Your answer must consist of exactly the lines below, starting with the line with "A freestanding sheet" and going on through the line with "A neutral Hf", and nothing else.

Data:
*** Block opens ***
DFT results

A neutral sulfur monovacancy (site 5 of 5) in W3VS5Se3 (P3m1) (vs. pure elements, 36 atoms/cell) was studied in rVV10, where its defect formation energy equals 3.40 eV.
The (100) face of RuCo2CuAl4 (I4/mmm) (7.9 Å thick film) was studied in HSE03, where its calculated band gap equals 0.00 eV.
When Cr2N (P-31m) is measured, a = 4.759, c = 4.438 Å (hexagonal close-packed, N superlattice, Cr-rich end of homogeneity range). Within DFT (PBEsol), hexagonal chromium heminitride is found to have a unit-cell edge length a of 4.720 Å and a lattice parameter c of 4.356 Å.
A neutral zirconium monovacancy in ordered Hf0.75Zr0.25C (P4/mmm) (vs. pure elements, 32 atoms/cell) was studied in HSE06 hybrid DFT (remark: doubtful: it includes the strain energy of another functional's geometry), where its defect formation energy equals 10.44 eV.
A potassium-on-strontium substitution in distrontium stannate (Sr2SnO4) (Cmce) (substituted fraction x = 1/8) was studied in r2SCAN meta-GGA, where its M_tot per cell equals 1 μB and its maximum local spin moment equals 0.564 μB.
Within HSE06 hybrid DFT, the (010) face of Sc2Ni2Zn (Immm) (10.2 Å thick film) (remark: doubtful: it includes the strain energy of another functional's geometry) is found to have a γ_surf of 1.76 J/m2.
A freestanding sheet of copper sulphate (CuSO4) (P2_1/m) (layer count 1) was studied in HISS (remark: not the ground state), where its maximum local spin moment equals 0.789 μB.
Ga substituting for Al in ScAu2Al (Fm-3m) (1 in 8) was studied in HSE06 hybrid DFT (remark: doubtful: it includes the strain energy of another functional's geometry), where its energy of substitution equals 0.31 eV.
The (100) face of Y3Co (Pnma) (10.3 Å thick film) was studied in HSE06 hybrid DFT, where its mean density of states in a window of roughly ±0.2 eV centred on EF equals 0.722 states/eV per atom.
Within r2SCAN meta-GGA, Mn2Zr2CGe2 (I4/mmm) is found to have a unit-cell edge length a of 3.947 Å and a lattice parameter c of 14.01 Å.
Within optB88-vdW, a neutral tin monovacancy (site 1 of 2) in TaTi2Sn2Se10 (P3m1) (45-atom supercell) is found to have a mean density of states in a window of roughly ±0.4 eV centred on EF of 0.531 states/eV per atom.
A neutral Hf vacancy in HfFe4Al (F-43m) (24-atom cell) was studied in WC, where its mean density of states in a window of roughly ±0.4 eV centred on EF equals 0.893 states/eV per atom, its degree of spin polarisation around EF equals 0.06 %, its M_tot per cell equals 24.01 μB and its maximum local spin moment equals 1.614 μB.
A slab model of the (100) surface of ScHfIr2 (approximately 9 Å thick, {110} in cubic notation, with platinum replacing the outermost iridium) was studied in MS1, where its mean density of states in a window of roughly ±0.2 eV centred on EF equals 0.503 states/eV per atom.
Within HSE06 hybrid DFT, F substituting for O (site 2 of 4) in Ti3SnO8 (P2) (1 in 32) is found to have an energy of substitution of 0.13 eV.
Within DFT (PBEsol), Hf4ZnSnN2 (P-6m2) is found to have a mean density of states in a window of roughly ±0.4 eV centred on EF of 0.355 states/eV per atom.
The (010) surface of K2PdF3Br (Amm2) (14.8 Å film) was studied in HISS+SOC, where its ionisation energy equals 6.06 eV.
Neutral tin on the niobium site (site 1 of 2) in Nb4ZnSnC2 (P-6m2) (vs. pure elements, 32 atoms/cell) was studied in PET-OMAD-S (machine-learned potential), where its defect formation energy equals 3.99 eV.
Neutral ruthenium on the aluminum site (next to 5 Al, 5 Cu and 1 Ru) in RuCu4Al5 (Cm) (30-atom supercell) was studied in r2SCAN meta-GGA, where its mean density of states in a window of roughly ±0.4 eV centred on EF equals 0.377 states/eV per atom.
A cobalt-on-nickel substitution in ordered Hf0.5Ti0.5Ni2 (F-43m) (substituted fraction x = 1/16) was studied in r2SCAN+rVV10, where its mean density of states in a window of roughly ±0.4 eV centred on EF equals 0.979 states/eV per atom.
The (110) face of MgLaNiAl (Cmc2_1) (7.9 Å thick film) was studied in r2SCAN meta-GGA, where its mean density of states in a window of roughly ±0.2 eV centred on EF equals 0.693 states/eV per atom.
The (110) face of TiV2Mo (F-43m) (8.6 Å thick film) was studied in r2SCAN meta-GGA, where its calculated band gap equals 0.00 eV.
Within optPBE-vdW, LaZn2GeN (Cmcm) is found to have an E_form of -0.58 eV/atom.
Within HSE06 hybrid DFT, Zn2Sn2NAs3 (C2) is found to have a calculated widest gap in the density of states around EF of 0.359 eV and a calculated E_LUMO − E_HOMO of 0.359 eV.
The (110) surface of ZrTi2Nb2N5 (I4mm) (4.4 Å film) was studied in HSEsol (remark: doubtful: it includes the strain energy of another functional's geometry), where its γ_surf equals 1.57 J/m2.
*** Block closes ***
Answer box:
A freestanding sheet of copper sulphate (CuSO4) (P2_1/m) (layer count 1) was studied in HISS (remark: not the ground state), where its maximum local spin moment equals 0.789 μB.
Ga substituting for Al in ScAu2Al (Fm-3m) (1 in 8) was studied in HSE06 hybrid DFT (remark: doubtful: it includes the strain energy of another functional's geometry), where its energy of substitution equals 0.31 eV.
The (100) face of Y3Co (Pnma) (10.3 Å thick film) was studied in HSE06 hybrid DFT, where its mean density of states in a window of roughly ±0.2 eV centred on EF equals 0.722 states/eV per atom.
Within r2SCAN meta-GGA, Mn2Zr2CGe2 (I4/mmm) is found to have a unit-cell edge length a of 3.947 Å and a lattice parameter c of 14.01 Å.
Within optB88-vdW, a neutral tin monovacancy (site 1 of 2) in TaTi2Sn2Se10 (P3m1) (45-atom supercell) is found to have a mean density of states in a window of roughly ±0.4 eV centred on EF of 0.531 states/eV per atom.
A neutral Hf vacancy in HfFe4Al (F-43m) (24-atom cell) was studied in WC, where its mean density of states in a window of roughly ±0.4 eV centred on EF equals 0.893 states/eV per atom, its degree of spin polarisation around EF equals 0.06 %, its M_tot per cell equals 24.01 μB and its maximum local spin moment equals 1.614 μB.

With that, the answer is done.